What you have to do: What you produce should be every line from the data that includes "method".

*** Opening of Provided records ***

First-principles data

Within ωB97M-V//ωB97X-D3(BJ), the gas-phase ligand exchange Ta((CH3)3CN)(N(CH3)2)3 + Si2H6 → TaH((CH3)3CN)(N(CH3)2)2 + CH3N(CH3)SiH2SiH3 (remark: not checked against measurements; the saddle lies below the separated products) is found to have a Δ‡H at 298 K (singlet PES, referenced to separated reactants) of 25.9 kJ mol⁻¹.
Within r²SCAN-D4//ωB97X-D3(BJ), the gas-phase ligand exchange Ir(acac)(cod) + SiH2Cl2 → Ir(cod)Cl + SiH2ClOC(CH3)(CHC(CH3)(O)) (acac: acetylacetonate, cod: 1,5-cyclooctadiene) (remark: not checked against measurements; the saddle lies below the separated products) is found to have a Δ‡H at 298 K (singlet PES, referenced to separated reactants) of 62.8 kJ mol⁻¹.
Within CCSD(T)//ωB97X-D3(BJ), the gas-phase oxidative addition of H2O to RhCl(CO) to form RhH(OH)Cl(CO) (remark: the same calculation in ωB97M-V missed its lab check on activation energies; its basis overbinds saddles with such heavy atoms, so the barrier is probably too low) is found to have a Δ‡H at 298 K (singlet PES, referenced to separated reactants) of 26.4 kJ mol⁻¹.
Within CCSD(T)//ωB97X-D3(BJ), the reaction of Zn(C2H5)2 with HCOOH to form Zn(C2H5)(HCOO) and C2H6 in the gas phase (remark: the same calculation in ωB97M-V missed its lab check on activation energies; its basis overbinds saddles with such heavy atoms, so the barrier is probably too low) is found to have a Δ‡H at 298 K (singlet PES, referenced to separated reactants) of -3.5 kJ mol⁻¹.
Within ωB97M-V//ωB97X-D3(BJ), the gas-phase oxidative addition RhCl(CO) + CH3OH → RhH(CH3O)Cl(CO) (remark: this method missed its lab check on activation energies) is found to have a Δ‡H at 298 K (singlet PES, referenced to separated reactants) of 49.7 kJ mol⁻¹.
the gas-phase reaction Ni(dmap)2 + H → Ni(CH3N(CH3)CHCH(CH3)O)(dmap) + H2 (dmap: 1-dimethylamino-2-propoxide) was studied in PBE0-D3(BJ)//ωB97X-D3(BJ) (remark: the same calculation in ωB97M-V missed its lab check on activation energies; spin-contaminated), where its activation enthalpy ΔH‡ at 298 K for the doublet pathway from isolated reactants equals 13.0 kJ mol⁻¹.
Within ωB97M(2)//PBE0-D3(BJ), the gas-phase reaction SnH3(NHMe) → SnH4 + HN=CH2 (remark: not checked against measurements) is found to have a one-step activation enthalpy at 298 K of 276.7 kJ mol⁻¹.
Within ωB97M-V//ωB97X-D3(BJ), the reaction of WO2Cl2 with N2H4 to form WO2(NH2NH)Cl and HCl in the gas phase (remark: this method missed its lab check on activation energies) is found to have a Δ‡H at 298 K (singlet PES, referenced to separated reactants) of 9.6 kJ mol⁻¹.
Within CCSD(T)//PBE0-D3(BJ), the gas-phase reaction ZrCl4 + NH3 → ZrCl3(NH2) + HCl (remark: not checked against measurements; the saddle lies below the separated products; the barrier from the reactants' complex may be much higher) is found to have a single-step enthalpy of the transition state relative to separated reactants at 298 K of 73.0 kJ mol⁻¹.
Within ωB97M(2)//PBE0-D3(BJ), the gas-phase reaction AlMe2(vinyl) → AlHMe2 + C2H2 (remark: not checked against measurements) is found to have a one-step activation enthalpy at 298 K of 195.0 kJ mol⁻¹.
Within PW6B95-D3(BJ)//ωB97X-D3(BJ), the gas-phase protolysis SiCl(CH3)3 + N2H4 → Si(CH3)3(NHNH2) + HCl (remark: the same calculation in ωB97M-V missed its lab check on activation energies) is found to have a Δ‡H at 298 K (singlet PES, referenced to separated reactants) of 69.3 kJ mol⁻¹.
the gas-phase reaction Zr(iPr)(NMe2)3 → ZrH(NMe2)3 + propene was studied in r²SCAN-D4//PBE0-D3(BJ) (remark: not checked against measurements), where its one-step activation enthalpy at 298 K equals 118.7 kJ mol⁻¹.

*** Close of Provided records ***

Solution to this exercise:
Within ωB97M-V//ωB97X-D3(BJ), the gas-phase oxidative addition RhCl(CO) + CH3OH → RhH(CH3O)Cl(CO) (remark: this method missed its lab check on activation energies) is found to have a Δ‡H at 298 K (singlet PES, referenced to separated reactants) of 49.7 kJ mol⁻¹.
Within ωB97M-V//ωB97X-D3(BJ), the reaction of WO2Cl2 with N2H4 to form WO2(NH2NH)Cl and HCl in the gas phase (remark: this method missed its lab check on activation energies) is found to have a Δ‡H at 298 K (singlet PES, referenced to separated reactants) of 9.6 kJ mol⁻¹.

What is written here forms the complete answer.